» Assignment:
Those lines of the material below that fall between its first line and the line with "CrMoSe₆ & Pm", both included, are to be repeated exactly.

» Data records:
Simulation summary

Formula & Space group & System & Functional & Remark & Result \\
\hline
delafossite CuLaO2 & R-3m & - & DFT (PBEsol) & - & theoretical band gap 2.41 eV \\
Ag3PS3 & R3c & - & DFT (PBE) & - & hole mass (harmonic mean over directions) 0.670 m_e \\
LiBiHfTiO6 & F-43m & - & MACE-MPA-0+D3(BJ) (machine-learned potential) & - & energy of formation -2.61 eV per atom \\
S4Se3Zn7 & R3m & - & PBEsol+D3(BJ) & - & hole mass (harmonic mean over directions) 0.388 m_e \\
Al5InSe3Te3 & - & isolated sheet & revPBE & doubtful & electron affinity 3.49 eV \\
Cu2KSe4Ta & Ama2 & biaxial ε∥ = +1%, (010) plane & DFT (PBEsol) & - & theoretical band gap 1.65 eV \\
Pb3S7Zr2 & I4/mmm & - & LAK & - & theoretical smallest direct gap 1.538 eV \\
Ni2PdPt2 & Imm2 & - & EAM (force field) & - & bulk modulus 209 GPa \\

Calculated properties

crystal & symmetry & system & method & remark & result \\
\hline
MgZn3O4 & Pmm2 & - & SCAN & - & m_e* 0.24 m₀ \\
Ag₃Ga₃TaY & P-4m2 & +0.5% biaxial strain in the (110) plane & r²SCAN & doubtful & D(E) averaged from about 0.2 eV below to about 0.2 eV above E_F 0.452 states/eV per atom \\
AsBiCaZn₂ & P3m1 & - & DFT-LDA & - & D(E) averaged from about 0.2 eV below to about 0.2 eV above E_F 0.069 states/eV per atom \\
B₂Ge₂Mg & Pnnm & - & MACE-MPA-0 (machine-learned potential) & - & softest optical mode frequency at q = 0 (negative if unstable) 69.94 cm⁻¹ \\
CrMoSe₆ & Pm & - & PBE+D3(BJ) & doubtful & D(E) averaged from about 0.2 eV below to about 0.2 eV above E_F 0.291 states/eV per atom \\
AuGa₂Zn₂ & Ccc2 & - & GGA-PBE & - & lattice parameter a 5.153 Å; b-axis length 12.09 Å; unit cell dimension c 5.826 Å; ρ_calc 8.552 g/cm^3; mean distance to the closest neighbouring atom 2.647 Å; distance from zinc to the closest atom in its first coordination shell 2.626 Å \\
GePtRuSi & P2₁ & - & GGA-PBE & - & computed bandgap energy 0.00 eV \\
AsCa₂RbSe & I-4m2 & - & r2SCAN0 & - & computed minimum vertical band gap 2.288 eV \\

Computed values

## AlBeB, (110) thin film, about 9 Å thick, with thallium in place of the outermost aluminum
DFT-PBE results
work function: 4.43 eV

## rammelsbergite (nickel diarsenide) (Pnnm, orthorhombic), substitutional aluminum impurity at the nickel site, dopant: Al, 12.5%
DFT-PBEsol results
lattice constant a: 4.766 Å
lattice constant b: 5.820 Å
lattice constant c: 3.572 Å
mean distance from the doped site to its 6 nearest neighbours: 2.514 Å
change in volume per atom: 2.837 %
Calculated properties

Zn$_5$Te$_4$Se in R3m, No. 160, temperature: 300, mass of: Se, mass: 32.1; Boltzmann equation in r2SCAN, with Se's mass set to 32.1; Tr(κ$_{ph}$)/3 at T = 300 K from the phonon Boltzmann equation at the r2SCAN level, with one atomic species assigned a different mass 10.76 W m⁻¹ K⁻¹; largest eigenvalue of κ$_{lat}$ (r2SCAN, phonon BTE, T = 300 K, one element's mass altered) 11.57 W m⁻¹ K⁻¹; lowest directional κ$_L$ at 300 K (r2SCAN, phonon BTE, mass of one element altered) 9.14 W m⁻¹ K⁻¹; κ$_L$,max/κ$_L$,min at 300 K (r²SCAN, BTE, mass of one element modified) 1.27; mean phonon thermal conductivity of the isotopically pure crystal at 300 K from the Boltzmann transport equation in r2SCAN, with the mass of one element altered 11.07 W m⁻¹ K⁻¹; average frequency-normalised phonon broadening at 300 K from Boltzmann transport in r2SCAN with a modified mass for one element 1.50 %
alpha-Mg$_2$C$_3$; r2SCAN; density 2.24 g/cc; formation energy with respect to competing phases 59 meV atom⁻¹; atomization energy per atom 5.19 eV per atom; vs expt.: density = 2.204 g/cm³ (X-ray)
LaPd$_2$Al$_2$ in P4/nmm, No. 129; r2SCAN; cell volume per atom 19.7 Å³/atom
Bi$_2$Se$_3$ in R$\bar{3}$m, No. 166, temperature: 300; Boltzmann equation in PET-MAD, on a structure that the potential relaxed and DFT didn't; mean lattice thermal conductivity κ$_L$ at 300 K (BTE, machine learning potential) 1.85 W m⁻¹ K⁻¹; maximum directional lattice thermal conductivity κ$_{lat}$ at T = 300 K (BTE with MLIP force constants) 2.40 W m⁻¹ K⁻¹; phonon thermal conductivity κ$_{ph}$ in the direction where it is lowest, from the Boltzmann equation with an ML potential at 300 K 0.77 W m⁻¹ K⁻¹; ratio of largest to smallest principal lattice thermal conductivity at 300 K from the phonon Boltzmann equation with a machine-learnt potential 3.10; average lattice thermal conductivity without isotope scattering at 300 K from the Boltzmann transport equation with a machine-learned interatomic potential 1.86 W m⁻¹ K⁻¹; MLIP-BTE average phonon linewidth normalized by frequency at 300 K 3.83 %; vs expt.: thermal conductivity = 2.4 W/(m K) (tetradymite, 300 K)
Bi4Te3S3 in R3m; r2SCAN+rVV10; frequency of the lowest Γ-point optical mode 14 cm-1; ω$_{max}$(Γ) with LO–TO splitting 239 cm-1; out-of-plane ε$_0$ 15.31
Sr$_4$Se$_3$ in R$\bar{3}$m, No. 166; r2SCAN+rVV10; cell volume per atom 34.3 Å³/atom
LiSnP in P6$_3$mc, No. 186; HSE06; calculated smallest valence-to-conduction band separation at the same k-point 1.53 eV; calculated band gap in the presence of spin-orbit coupling 0.90 eV
CaIn$_5$O$_8$ in R$\bar{3}$m, No. 166; r2SCAN; spin polarization of the current (negative for minority spin) 0.00 %; minimum plasma energy ħω_p over all directions 2.96 eV; largest principal value of the plasma frequency tensor 3.18 eV; resistivity–mean free path product 43.1 10⁻¹⁶ Ω m²; ρ$_{0λ}$ along the optimal transport axis 40.4 10⁻¹⁶ Ω m²; resistivity times electron mean free path along the axis where the product is largest 44.5 10⁻¹⁶ Ω m²
Pr$_2$ZnSb$_4$ in P$\bar{4}$m2, No. 115; r2SCAN; shear elastic modulus 30 GPa; tensile modulus 77 GPa
LiCa$_2$CuN$_2$ in P4$_2$/mnm, No. 136; r2SCAN+rVV10; formation energy per atom -0.79 eV per atom
Pt$_3$Ge$_2$ in Cmcm, No. 63; r2SCAN; density 14.99 g/cc; formation energy with respect to competing phases 10 meV atom⁻¹; atomization energy per atom 5.40 eV per atom; density of states at the Fermi level 0.36 per eV per atom
YAlO$_3$ perovskite(100) surface; r2SCAN; surface energy σ 1.81 J/m^2
Zr$_4$CuGe in I422, No. 97; PBEsol; ω$_{log}$ 14.4 meV; intrinsic London penetration depth 82 nm; superconducting coherence length in the clean limit 53 nm; spread of SC gap Δ(k) over the FS 38 %; electron–phonon coupling constant times mean square phonon energy 182 meV²
LiInSi$_2$O$_6$ pyroxene, temperature: 300, mass of: Li, mass: 23.0; Boltzmann equation in r2SCAN, with Li's mass set to 23; wave-like tunneling fraction of the lattice thermal conductivity at 300 K from the Boltzmann transport equation in r2SCAN with the mass of one element altered 8.07 %; four-phonon contribution to the total scattering rate of heat-carrying phonons at 300 K with one element's mass modified (BTE, r2SCAN) 9.5 %; κ-weighted median phonon MFP at 300 K with mass substitution on one element (Boltzmann transport, r2SCAN meta-GGA) 38.0 nm; a-axis lattice thermal conductivity κ$_{lat}$ at 300 K with mass substitution on one element (r2SCAN, phonon BTE) 5.02 W m⁻¹ K⁻¹; b-axis lattice thermal conductivity at 300 K (BTE, r2SCAN) with the atomic mass of one element changed 5.55 W m⁻¹ K⁻¹; κ$_L$ along c at 300 K (r2SCAN BTE, mass of one atomic species changed) 9.27 W m⁻¹ K⁻¹
ZnAl2GeN4 in I-42m; HSEsol; calculated smallest valence-to-conduction band separation at the same k-point 4.35 eV; density 4.83 g/cc; formation energy with respect to competing phases 11 meV atom⁻¹
Hf$_2$NbGe$_2$ in P4/mbm, No. 127; r2SCAN, from the optical spectrum; Drude plasma frequency 3.55 eV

» Result:
Simulation summary

Formula & Space group & System & Functional & Remark & Result \\
\hline
delafossite CuLaO2 & R-3m & - & DFT (PBEsol) & - & theoretical band gap 2.41 eV \\
Ag3PS3 & R3c & - & DFT (PBE) & - & hole mass (harmonic mean over directions) 0.670 m_e \\
LiBiHfTiO6 & F-43m & - & MACE-MPA-0+D3(BJ) (machine-learned potential) & - & energy of formation -2.61 eV per atom \\
S4Se3Zn7 & R3m & - & PBEsol+D3(BJ) & - & hole mass (harmonic mean over directions) 0.388 m_e \\
Al5InSe3Te3 & - & isolated sheet & revPBE & doubtful & electron affinity 3.49 eV \\
Cu2KSe4Ta & Ama2 & biaxial ε∥ = +1%, (010) plane & DFT (PBEsol) & - & theoretical band gap 1.65 eV \\
Pb3S7Zr2 & I4/mmm & - & LAK & - & theoretical smallest direct gap 1.538 eV \\
Ni2PdPt2 & Imm2 & - & EAM (force field) & - & bulk modulus 209 GPa \\

Calculated properties

crystal & symmetry & system & method & remark & result \\
\hline
MgZn3O4 & Pmm2 & - & SCAN & - & m_e* 0.24 m₀ \\
Ag₃Ga₃TaY & P-4m2 & +0.5% biaxial strain in the (110) plane & r²SCAN & doubtful & D(E) averaged from about 0.2 eV below to about 0.2 eV above E_F 0.452 states/eV per atom \\
AsBiCaZn₂ & P3m1 & - & DFT-LDA & - & D(E) averaged from about 0.2 eV below to about 0.2 eV above E_F 0.069 states/eV per atom \\
B₂Ge₂Mg & Pnnm & - & MACE-MPA-0 (machine-learned potential) & - & softest optical mode frequency at q = 0 (negative if unstable) 69.94 cm⁻¹ \\
CrMoSe₆ & Pm & - & PBE+D3(BJ) & doubtful & D(E) averaged from about 0.2 eV below to about 0.2 eV above E_F 0.291 states/eV per atom \\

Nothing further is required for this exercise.